→ Requirement:
Across these entries, work out how many lines carry the string "relative", and give only that number.

→ Given records:
###

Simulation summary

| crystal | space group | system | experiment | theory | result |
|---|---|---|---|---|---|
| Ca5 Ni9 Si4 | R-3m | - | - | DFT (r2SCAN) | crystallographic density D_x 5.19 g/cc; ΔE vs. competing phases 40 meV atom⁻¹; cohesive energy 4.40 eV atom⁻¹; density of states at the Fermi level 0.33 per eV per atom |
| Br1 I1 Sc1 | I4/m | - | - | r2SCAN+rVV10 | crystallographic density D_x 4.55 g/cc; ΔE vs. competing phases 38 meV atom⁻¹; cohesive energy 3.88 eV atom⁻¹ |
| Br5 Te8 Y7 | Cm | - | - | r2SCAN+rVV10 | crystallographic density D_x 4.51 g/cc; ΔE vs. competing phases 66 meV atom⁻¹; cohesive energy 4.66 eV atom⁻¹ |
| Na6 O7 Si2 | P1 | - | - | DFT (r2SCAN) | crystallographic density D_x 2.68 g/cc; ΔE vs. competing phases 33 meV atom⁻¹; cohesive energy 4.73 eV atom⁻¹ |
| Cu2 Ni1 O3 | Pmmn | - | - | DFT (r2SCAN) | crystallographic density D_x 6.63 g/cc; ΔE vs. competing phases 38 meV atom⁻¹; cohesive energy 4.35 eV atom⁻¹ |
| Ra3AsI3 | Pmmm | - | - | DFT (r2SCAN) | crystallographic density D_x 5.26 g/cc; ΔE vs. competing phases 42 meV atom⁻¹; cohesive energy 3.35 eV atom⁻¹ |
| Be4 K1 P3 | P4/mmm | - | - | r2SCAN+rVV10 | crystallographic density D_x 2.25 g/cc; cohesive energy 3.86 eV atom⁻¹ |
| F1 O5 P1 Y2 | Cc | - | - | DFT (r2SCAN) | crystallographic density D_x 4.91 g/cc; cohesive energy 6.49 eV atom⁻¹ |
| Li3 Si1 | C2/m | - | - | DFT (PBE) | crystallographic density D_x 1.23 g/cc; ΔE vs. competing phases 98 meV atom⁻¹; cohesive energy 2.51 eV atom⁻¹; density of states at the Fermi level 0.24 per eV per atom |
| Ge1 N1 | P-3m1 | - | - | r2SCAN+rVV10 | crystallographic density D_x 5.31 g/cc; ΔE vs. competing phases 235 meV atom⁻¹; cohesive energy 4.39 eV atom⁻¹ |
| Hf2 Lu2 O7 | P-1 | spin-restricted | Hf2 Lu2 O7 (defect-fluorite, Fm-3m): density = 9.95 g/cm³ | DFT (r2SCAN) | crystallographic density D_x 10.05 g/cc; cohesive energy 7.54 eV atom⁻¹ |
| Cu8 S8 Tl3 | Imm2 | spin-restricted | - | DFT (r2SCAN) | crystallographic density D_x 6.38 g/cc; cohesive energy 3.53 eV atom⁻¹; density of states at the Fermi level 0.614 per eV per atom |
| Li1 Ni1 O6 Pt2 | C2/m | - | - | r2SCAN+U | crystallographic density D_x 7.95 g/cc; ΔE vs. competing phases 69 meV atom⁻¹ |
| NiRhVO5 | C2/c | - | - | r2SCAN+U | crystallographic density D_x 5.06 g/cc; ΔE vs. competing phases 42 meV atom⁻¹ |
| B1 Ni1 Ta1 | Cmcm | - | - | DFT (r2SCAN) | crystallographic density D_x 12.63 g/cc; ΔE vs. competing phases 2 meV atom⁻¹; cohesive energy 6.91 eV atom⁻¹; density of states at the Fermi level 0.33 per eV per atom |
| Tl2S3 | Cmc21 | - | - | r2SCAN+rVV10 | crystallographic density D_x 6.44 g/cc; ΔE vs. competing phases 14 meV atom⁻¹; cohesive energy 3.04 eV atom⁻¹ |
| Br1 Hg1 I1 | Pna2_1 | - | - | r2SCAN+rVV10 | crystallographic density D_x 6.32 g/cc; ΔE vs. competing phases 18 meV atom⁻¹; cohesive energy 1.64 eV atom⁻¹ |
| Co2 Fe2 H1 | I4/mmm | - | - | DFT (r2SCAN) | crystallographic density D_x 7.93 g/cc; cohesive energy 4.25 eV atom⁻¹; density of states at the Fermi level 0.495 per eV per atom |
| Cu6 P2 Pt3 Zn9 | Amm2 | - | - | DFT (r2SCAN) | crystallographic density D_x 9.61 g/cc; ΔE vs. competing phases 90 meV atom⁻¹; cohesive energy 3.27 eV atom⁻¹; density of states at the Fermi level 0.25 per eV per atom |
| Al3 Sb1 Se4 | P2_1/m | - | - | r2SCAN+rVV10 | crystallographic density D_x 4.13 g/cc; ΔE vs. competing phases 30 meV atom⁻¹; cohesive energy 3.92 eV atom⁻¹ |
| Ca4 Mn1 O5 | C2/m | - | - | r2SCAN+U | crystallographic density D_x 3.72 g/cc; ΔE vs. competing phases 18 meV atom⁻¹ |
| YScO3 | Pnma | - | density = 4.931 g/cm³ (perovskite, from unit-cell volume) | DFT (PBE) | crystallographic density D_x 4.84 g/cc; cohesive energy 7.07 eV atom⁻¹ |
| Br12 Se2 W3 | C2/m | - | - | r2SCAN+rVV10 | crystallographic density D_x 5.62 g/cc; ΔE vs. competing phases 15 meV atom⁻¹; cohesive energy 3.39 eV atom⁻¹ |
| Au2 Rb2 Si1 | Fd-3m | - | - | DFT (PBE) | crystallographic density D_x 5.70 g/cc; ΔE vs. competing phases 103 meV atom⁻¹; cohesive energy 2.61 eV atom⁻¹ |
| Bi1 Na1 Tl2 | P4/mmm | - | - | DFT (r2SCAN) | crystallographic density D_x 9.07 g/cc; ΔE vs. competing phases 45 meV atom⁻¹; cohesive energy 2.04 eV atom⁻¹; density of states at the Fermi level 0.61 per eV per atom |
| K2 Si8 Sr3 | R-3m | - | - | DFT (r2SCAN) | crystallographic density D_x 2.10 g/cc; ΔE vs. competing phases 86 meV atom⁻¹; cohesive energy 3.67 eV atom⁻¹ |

###

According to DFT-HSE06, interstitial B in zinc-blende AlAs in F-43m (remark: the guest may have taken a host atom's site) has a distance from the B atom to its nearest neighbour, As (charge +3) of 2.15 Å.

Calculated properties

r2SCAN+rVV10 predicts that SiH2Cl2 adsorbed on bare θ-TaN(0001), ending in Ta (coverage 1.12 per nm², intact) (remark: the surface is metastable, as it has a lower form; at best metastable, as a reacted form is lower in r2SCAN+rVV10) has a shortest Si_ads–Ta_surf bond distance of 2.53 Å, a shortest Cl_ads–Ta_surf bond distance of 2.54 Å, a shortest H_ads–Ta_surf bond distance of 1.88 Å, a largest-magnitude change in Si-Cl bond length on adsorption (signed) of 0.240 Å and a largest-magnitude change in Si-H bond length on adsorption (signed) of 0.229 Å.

###

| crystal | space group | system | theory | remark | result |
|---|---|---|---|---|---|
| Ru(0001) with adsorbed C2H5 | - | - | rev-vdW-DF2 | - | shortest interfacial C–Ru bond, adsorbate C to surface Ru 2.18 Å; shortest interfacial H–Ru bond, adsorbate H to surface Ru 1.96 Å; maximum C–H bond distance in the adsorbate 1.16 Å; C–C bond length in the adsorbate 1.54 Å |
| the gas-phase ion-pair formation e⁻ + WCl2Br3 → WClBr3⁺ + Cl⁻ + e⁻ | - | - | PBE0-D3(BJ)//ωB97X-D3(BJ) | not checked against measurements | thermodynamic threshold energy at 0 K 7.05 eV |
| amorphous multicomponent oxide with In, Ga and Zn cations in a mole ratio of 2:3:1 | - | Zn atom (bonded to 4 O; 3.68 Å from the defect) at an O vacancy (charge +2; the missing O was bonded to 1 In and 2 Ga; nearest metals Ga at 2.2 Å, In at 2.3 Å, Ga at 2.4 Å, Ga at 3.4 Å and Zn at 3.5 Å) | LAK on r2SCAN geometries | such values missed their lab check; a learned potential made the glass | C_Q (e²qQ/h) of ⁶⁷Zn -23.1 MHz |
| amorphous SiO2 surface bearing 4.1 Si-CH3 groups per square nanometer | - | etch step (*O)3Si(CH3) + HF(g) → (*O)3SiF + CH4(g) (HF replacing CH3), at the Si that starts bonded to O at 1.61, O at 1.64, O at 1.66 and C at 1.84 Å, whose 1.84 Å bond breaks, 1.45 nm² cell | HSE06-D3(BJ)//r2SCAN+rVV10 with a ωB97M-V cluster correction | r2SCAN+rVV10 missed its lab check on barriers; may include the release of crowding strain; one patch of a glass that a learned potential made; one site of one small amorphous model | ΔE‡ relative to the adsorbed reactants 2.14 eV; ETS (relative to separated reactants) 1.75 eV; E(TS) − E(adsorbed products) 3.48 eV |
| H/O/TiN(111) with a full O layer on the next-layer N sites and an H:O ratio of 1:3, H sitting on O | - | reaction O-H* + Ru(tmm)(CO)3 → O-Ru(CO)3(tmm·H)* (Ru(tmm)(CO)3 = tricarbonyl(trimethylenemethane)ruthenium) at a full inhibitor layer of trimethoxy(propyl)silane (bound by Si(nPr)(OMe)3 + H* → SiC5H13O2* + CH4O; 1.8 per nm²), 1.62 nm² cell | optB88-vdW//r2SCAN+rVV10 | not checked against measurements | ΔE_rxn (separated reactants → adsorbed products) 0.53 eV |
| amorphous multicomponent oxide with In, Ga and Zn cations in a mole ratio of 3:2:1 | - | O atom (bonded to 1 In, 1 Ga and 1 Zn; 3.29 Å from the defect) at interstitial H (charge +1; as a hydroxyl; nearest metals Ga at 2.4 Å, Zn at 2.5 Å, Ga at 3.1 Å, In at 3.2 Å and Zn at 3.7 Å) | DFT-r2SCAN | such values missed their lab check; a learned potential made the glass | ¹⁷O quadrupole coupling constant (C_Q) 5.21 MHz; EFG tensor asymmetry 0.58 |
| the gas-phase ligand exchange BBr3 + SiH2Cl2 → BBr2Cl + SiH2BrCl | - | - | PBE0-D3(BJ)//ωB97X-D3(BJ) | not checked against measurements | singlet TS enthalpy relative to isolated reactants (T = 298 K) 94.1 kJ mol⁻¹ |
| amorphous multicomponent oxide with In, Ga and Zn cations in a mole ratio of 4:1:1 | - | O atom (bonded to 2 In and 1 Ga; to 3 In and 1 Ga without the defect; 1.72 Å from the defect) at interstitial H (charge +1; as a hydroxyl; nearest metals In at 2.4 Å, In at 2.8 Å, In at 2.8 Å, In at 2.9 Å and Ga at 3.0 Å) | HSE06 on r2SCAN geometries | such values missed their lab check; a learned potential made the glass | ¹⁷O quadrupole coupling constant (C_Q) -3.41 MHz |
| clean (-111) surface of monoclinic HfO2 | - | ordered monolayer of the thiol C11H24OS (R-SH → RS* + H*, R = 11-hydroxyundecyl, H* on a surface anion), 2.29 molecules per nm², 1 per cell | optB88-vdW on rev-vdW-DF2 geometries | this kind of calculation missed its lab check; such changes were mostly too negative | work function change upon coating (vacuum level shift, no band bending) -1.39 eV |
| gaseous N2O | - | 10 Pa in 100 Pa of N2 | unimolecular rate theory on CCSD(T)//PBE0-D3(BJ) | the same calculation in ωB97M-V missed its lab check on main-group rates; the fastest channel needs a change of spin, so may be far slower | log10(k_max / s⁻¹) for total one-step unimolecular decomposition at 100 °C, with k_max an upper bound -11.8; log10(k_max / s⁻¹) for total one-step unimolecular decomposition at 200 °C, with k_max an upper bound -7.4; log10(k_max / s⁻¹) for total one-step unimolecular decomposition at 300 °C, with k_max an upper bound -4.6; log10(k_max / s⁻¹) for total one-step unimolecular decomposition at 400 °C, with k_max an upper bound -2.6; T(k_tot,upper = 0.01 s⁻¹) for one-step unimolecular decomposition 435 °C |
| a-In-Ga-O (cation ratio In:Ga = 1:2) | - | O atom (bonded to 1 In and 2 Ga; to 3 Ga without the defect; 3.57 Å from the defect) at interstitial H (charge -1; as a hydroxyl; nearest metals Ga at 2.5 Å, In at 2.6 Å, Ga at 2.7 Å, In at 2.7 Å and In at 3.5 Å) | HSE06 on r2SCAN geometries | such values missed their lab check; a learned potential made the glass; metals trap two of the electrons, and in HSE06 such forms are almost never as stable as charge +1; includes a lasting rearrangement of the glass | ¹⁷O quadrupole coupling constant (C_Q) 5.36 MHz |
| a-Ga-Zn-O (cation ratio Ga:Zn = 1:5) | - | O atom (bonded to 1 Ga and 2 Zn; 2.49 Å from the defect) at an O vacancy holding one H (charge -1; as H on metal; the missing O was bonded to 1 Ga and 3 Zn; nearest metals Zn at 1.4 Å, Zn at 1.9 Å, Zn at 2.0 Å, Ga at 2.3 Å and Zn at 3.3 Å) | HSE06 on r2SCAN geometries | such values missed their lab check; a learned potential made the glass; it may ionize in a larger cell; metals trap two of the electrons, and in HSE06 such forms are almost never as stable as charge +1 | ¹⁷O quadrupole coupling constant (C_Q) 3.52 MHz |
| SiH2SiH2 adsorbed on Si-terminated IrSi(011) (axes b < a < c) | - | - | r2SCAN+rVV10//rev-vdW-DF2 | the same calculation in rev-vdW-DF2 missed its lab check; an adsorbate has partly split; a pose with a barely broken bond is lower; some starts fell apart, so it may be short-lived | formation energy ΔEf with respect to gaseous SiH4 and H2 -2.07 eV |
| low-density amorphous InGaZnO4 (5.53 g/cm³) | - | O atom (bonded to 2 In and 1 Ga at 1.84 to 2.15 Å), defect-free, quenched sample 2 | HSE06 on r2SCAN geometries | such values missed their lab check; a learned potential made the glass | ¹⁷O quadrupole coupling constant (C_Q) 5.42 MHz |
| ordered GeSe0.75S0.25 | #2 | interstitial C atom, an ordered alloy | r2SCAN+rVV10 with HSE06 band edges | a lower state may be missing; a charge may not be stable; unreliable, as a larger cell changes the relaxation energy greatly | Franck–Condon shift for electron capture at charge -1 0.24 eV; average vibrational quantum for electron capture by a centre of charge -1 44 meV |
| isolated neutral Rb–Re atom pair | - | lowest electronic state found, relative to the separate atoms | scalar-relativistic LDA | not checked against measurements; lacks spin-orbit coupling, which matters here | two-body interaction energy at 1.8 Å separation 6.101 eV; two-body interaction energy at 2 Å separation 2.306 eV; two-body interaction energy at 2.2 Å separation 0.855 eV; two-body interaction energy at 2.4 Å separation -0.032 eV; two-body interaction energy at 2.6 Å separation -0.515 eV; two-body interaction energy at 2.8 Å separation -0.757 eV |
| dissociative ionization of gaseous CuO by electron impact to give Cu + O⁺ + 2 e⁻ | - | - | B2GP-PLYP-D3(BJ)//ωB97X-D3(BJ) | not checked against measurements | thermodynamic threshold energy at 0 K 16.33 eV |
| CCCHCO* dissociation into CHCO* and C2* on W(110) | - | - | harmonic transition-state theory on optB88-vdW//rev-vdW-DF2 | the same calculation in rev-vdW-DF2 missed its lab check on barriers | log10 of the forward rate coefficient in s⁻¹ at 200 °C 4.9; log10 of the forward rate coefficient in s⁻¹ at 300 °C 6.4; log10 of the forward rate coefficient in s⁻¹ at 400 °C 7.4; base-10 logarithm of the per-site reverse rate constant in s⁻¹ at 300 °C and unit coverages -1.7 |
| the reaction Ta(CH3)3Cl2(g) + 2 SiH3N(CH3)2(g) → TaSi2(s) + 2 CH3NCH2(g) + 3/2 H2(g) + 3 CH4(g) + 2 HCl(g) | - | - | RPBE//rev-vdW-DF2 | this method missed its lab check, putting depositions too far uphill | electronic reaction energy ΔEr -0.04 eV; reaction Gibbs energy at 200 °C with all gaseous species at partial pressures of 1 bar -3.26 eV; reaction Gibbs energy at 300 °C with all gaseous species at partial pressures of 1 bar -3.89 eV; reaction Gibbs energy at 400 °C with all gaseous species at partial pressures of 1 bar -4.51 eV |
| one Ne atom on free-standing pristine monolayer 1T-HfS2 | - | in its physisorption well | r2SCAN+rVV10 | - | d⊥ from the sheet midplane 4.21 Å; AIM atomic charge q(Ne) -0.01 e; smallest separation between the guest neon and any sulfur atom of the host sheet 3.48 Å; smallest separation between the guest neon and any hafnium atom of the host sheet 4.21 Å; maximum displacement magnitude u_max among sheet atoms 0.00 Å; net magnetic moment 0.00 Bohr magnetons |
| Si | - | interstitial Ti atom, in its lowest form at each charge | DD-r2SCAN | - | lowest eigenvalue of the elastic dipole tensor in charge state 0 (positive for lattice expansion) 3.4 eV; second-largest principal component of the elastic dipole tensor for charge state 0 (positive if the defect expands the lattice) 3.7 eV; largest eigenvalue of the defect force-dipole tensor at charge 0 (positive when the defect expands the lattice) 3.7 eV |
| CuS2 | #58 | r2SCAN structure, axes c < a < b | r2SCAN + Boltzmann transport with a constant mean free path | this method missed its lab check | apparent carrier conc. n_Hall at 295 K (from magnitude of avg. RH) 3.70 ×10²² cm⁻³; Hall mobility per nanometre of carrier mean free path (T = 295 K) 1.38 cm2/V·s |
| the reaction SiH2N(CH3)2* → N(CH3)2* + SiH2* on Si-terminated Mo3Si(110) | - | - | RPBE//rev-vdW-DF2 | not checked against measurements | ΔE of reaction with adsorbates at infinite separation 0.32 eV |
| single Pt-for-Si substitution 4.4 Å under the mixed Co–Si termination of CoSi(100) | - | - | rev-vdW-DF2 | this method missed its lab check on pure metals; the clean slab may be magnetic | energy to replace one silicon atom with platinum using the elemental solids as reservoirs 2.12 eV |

###

→ Problem solution:
3